▸ **YOUR GOAL**
Some lines below hold "tetragonal". Pick them out and copy them.

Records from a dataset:
++++++++++

# Predictions of a model fitted to DFT for real and hypothetical materials

ML-r2SCAN+rVV10 with HSE06 band edges run on orthorhombic silver(III) oxide (010) on top of silica(101) (P4₁2₁2) finished: valence-band offset (Ag₂O₃ minus SiO₂) = 1.3 eV
ML-r2SCAN+rVV10 with HSE06 band edges run on tetragonal Ba₂OTe(001) on top of cubic carbon(110) finished: valence-band offset (Ba₂OTe minus C) = 0.9 eV
ML-r2SCAN+rVV10 with HSE06 band edges run on α-SeO₂(100) on top of cubic potassium magnesium fluoride (110) finished: valence-band offset (SeO₂ minus KMgF₃) = 1.5 eV
ML-r2SCAN+rVV10 with HSE06 band edges run on cubic boron phosphide (110) on top of tetragonal copper gallium sulfide (110) finished: valence-band offset (BP minus CuGaS₂) = 0.5 eV
ML-r2SCAN+rVV10 with HSE06 band edges run on I-42d CuAlS2(101) on P63mc ZnS(0001)A [4H polytype] finished: valence-band offset (CuAlS₂ minus ZnS) = 0.8 eV
ML-r2SCAN+rVV10 with HSE06 band edges run on zircon-type hafnium silicate (101) on top of silica(100) (I-42d) finished: valence-band offset (HfSiO₄ minus SiO₂) = 0.8 eV
ML-r2SCAN+rVV10 with HSE06 band edges run on triclinic HZO(101) [baddeleyite (-101)] on top of monoclinic indium germanate (111), fit 2 finished: valence-band offset (HfZrO₄ minus In₂Ge₂O₇) = 0.6 eV
ML-r2SCAN+rVV10 with HSE06 band edges run on hexagonal aluminum nitride (10-10) on top of tetragonal yttrium pyrogermanate (100) finished: valence-band offset (AlN minus Y₂Ge₂O₇) = 1.9 eV
ML-r2SCAN+rVV10 with HSE06 band edges run on cubic silver bromide (100) on top of rhombohedral bismuth selenide (0001), fit 2 finished: valence-band offset (AgBr minus Bi₂Se₃) = 0.3 eV
ML-r2SCAN+rVV10 with HSE06 band edges run on B1 potassium fluoride (100) on top of trigonal silica(10-11), fit 2 finished: valence-band offset (KF minus SiO₂) = 1.0 eV
ML-r2SCAN+rVV10 with HSE06 band edges run on monoclinic SrBi₂O₄(100) on top of rhombohedral MgB₉N(01-15) finished: valence-band offset (SrBi₂O₄ minus MgB₉N) = -1.9 eV
ML-r2SCAN+rVV10 with HSE06 band edges run on trigonal germanium dioxide (10-11) on top of hexagonal zinc sulfide (0001)A [4H polytype] finished: valence-band offset (GeO₂ minus ZnS) = -2.3 eV
ML-r2SCAN+rVV10 with HSE06 band edges run on rhombohedral KErTe₂(10-14) on top of monoclinic bismuth vanadate (11-1), fit 2 (remark: 4f levels left out) finished: valence-band offset (KErTe₂ minus BiVO₄) = 2.6 eV
ML-r2SCAN+rVV10 with HSE06 band edges run on cubic calcium fluoride (111) on top of cubic barium stannate (110) finished: valence-band offset (CaF₂ minus BaSnO₃) = -2.5 eV
ML-r2SCAN+rVV10 with HSE06 band edges run on tetragonal tin monoxide (001) on top of tetragonal CZTSe(100) finished: valence-band offset (SnO minus Cu₂ZnSnSe₄) = 0.6 eV
ML-r2SCAN+rVV10 with HSE06 band edges run on trigonal lanthanum oxide (0001) on top of wurtzite-stannite Cu₂CdSiSe₄(010) finished: valence-band offset (La₂O₃ minus Cu₂CdSiSe₄) = -1.5 eV
ML-r2SCAN+rVV10 with HSE06 band edges run on rhombohedral KNdS₂(10-14) on top of cubic lead sulfide (110) (remark: 4f levels left out) finished: valence-band offset (KNdS₂ minus PbS) = -1.3 eV
ML-r2SCAN+rVV10 with HSE06 band edges run on orthorhombic calcium chloride (010) on top of ferroelectric orthorhombic hafnium oxide (100) finished: valence-band offset (CaCl₂ minus HfO₂) = 0.6 eV
ML-r2SCAN+rVV10 with HSE06 band edges run on scheelite hafnium germanate (112) on top of cubic aluminum antimonide (110) finished: valence-band offset (HfGeO₄ minus AlSb) = -3.5 eV
ML-r2SCAN+rVV10 with HSE06 band edges run on chalcopyrite-type zinc tin antimonide (101) on top of monoclinic antimony telluride (001) finished: valence-band offset (ZnSnSb₂ minus Sb₂Te₃) = 0.4 eV
ML-r2SCAN+rVV10 with HSE06 band edges run on Fm-3m BaF2(110) on P42/mnm GeS2(110) finished: valence-band offset (BaF₂ minus GeS₂) = -2.2 eV
ML-r2SCAN+rVV10 with HSE06 band edges run on rhombohedral aluminum fluoride (11-20) on top of tetragonal InGaAs₂(100) [zincblende (110)] finished: valence-band offset (AlF₃ minus InGaAs₂) = -7.2 eV
ML-r2SCAN+rVV10 with HSE06 band edges run on β-BiF₃(101) on top of tetragonal strontium fluoride (110) finished: valence-band offset (BiF₃ minus SrF₂) = 0.8 eV
ML-r2SCAN+rVV10 with HSE06 band edges run on tetragonal Ca₄Sb₂O(001) on top of rhombohedral Sr₃P₂O₈(01-12) finished: valence-band offset (Ca₄Sb₂O minus Sr₃P₂O₈) = 4.5 eV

++++++++++

▸ **RESPONSE TO THE TASK**
ML-r2SCAN+rVV10 with HSE06 band edges run on tetragonal Ba₂OTe(001) on top of cubic carbon(110) finished: valence-band offset (Ba₂OTe minus C) = 0.9 eV
ML-r2SCAN+rVV10 with HSE06 band edges run on cubic boron phosphide (110) on top of tetragonal copper gallium sulfide (110) finished: valence-band offset (BP minus CuGaS₂) = 0.5 eV
ML-r2SCAN+rVV10 with HSE06 band edges run on hexagonal aluminum nitride (10-10) on top of tetragonal yttrium pyrogermanate (100) finished: valence-band offset (AlN minus Y₂Ge₂O₇) = 1.9 eV
ML-r2SCAN+rVV10 with HSE06 band edges run on tetragonal tin monoxide (001) on top of tetragonal CZTSe(100) finished: valence-band offset (SnO minus Cu₂ZnSnSe₄) = 0.6 eV
ML-r2SCAN+rVV10 with HSE06 band edges run on rhombohedral aluminum fluoride (11-20) on top of tetragonal InGaAs₂(100) [zincblende (110)] finished: valence-band offset (AlF₃ minus InGaAs₂) = -7.2 eV
ML-r2SCAN+rVV10 with HSE06 band edges run on β-BiF₃(101) on top of tetragonal strontium fluoride (110) finished: valence-band offset (BiF₃ minus SrF₂) = 0.8 eV
ML-r2SCAN+rVV10 with HSE06 band edges run on tetragonal Ca₄Sb₂O(001) on top of rhombohedral Sr₃P₂O₈(01-12) finished: valence-band offset (Ca₄Sb₂O minus Sr₃P₂O₈) = 4.5 eV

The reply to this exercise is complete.